Transcribe exactly everything in the data below from the line containing "4.5 W/(m K) |" down to the line containing "frequency 247 K |", both lines included and nothing further.

= INPUT DATA =
* * *

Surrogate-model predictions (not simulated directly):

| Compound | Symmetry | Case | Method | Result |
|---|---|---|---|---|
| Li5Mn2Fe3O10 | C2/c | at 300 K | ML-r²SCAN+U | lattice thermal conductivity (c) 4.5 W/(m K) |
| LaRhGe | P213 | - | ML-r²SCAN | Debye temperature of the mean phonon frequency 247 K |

* * *

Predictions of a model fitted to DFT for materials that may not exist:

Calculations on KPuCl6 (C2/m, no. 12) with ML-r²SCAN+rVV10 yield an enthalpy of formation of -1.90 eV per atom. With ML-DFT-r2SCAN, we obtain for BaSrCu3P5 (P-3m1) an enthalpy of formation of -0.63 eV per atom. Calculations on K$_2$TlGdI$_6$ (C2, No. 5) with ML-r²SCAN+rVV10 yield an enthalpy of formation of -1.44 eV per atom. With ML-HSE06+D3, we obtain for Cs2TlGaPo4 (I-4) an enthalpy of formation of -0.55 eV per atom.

* * *

= TASK ANSWER =
| Li5Mn2Fe3O10 | C2/c | at 300 K | ML-r²SCAN+U | lattice thermal conductivity (c) 4.5 W/(m K) |
| LaRhGe | P213 | - | ML-r²SCAN | Debye temperature of the mean phonon frequency 247 K |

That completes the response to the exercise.